**EXERCISE DIRECTIONS**
What is the number of lines in these records with "remark" in them? Answer with that number only.

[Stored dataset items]
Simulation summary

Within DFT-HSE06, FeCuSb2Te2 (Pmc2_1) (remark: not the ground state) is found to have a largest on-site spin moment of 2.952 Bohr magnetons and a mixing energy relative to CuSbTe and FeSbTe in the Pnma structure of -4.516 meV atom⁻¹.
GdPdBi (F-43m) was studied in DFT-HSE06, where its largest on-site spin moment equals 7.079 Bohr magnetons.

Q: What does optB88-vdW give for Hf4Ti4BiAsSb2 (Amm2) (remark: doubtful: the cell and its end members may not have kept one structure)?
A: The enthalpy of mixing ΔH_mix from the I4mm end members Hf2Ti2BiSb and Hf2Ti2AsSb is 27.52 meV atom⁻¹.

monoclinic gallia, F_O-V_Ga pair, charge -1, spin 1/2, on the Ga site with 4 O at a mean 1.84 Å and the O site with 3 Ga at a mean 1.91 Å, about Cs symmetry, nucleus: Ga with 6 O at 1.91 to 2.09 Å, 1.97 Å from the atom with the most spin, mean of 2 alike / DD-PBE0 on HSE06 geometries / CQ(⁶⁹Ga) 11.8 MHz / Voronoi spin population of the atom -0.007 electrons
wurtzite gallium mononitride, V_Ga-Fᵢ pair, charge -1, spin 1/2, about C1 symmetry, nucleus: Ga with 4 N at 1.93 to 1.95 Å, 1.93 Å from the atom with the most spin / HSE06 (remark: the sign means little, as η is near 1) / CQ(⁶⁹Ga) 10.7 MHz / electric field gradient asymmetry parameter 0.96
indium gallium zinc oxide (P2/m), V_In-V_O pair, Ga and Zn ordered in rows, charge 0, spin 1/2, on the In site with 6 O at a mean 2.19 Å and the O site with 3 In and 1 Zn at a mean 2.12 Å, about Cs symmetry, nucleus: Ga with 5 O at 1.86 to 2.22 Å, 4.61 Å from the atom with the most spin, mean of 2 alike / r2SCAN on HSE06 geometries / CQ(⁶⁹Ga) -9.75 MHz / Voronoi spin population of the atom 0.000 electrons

**RESPONSE**
3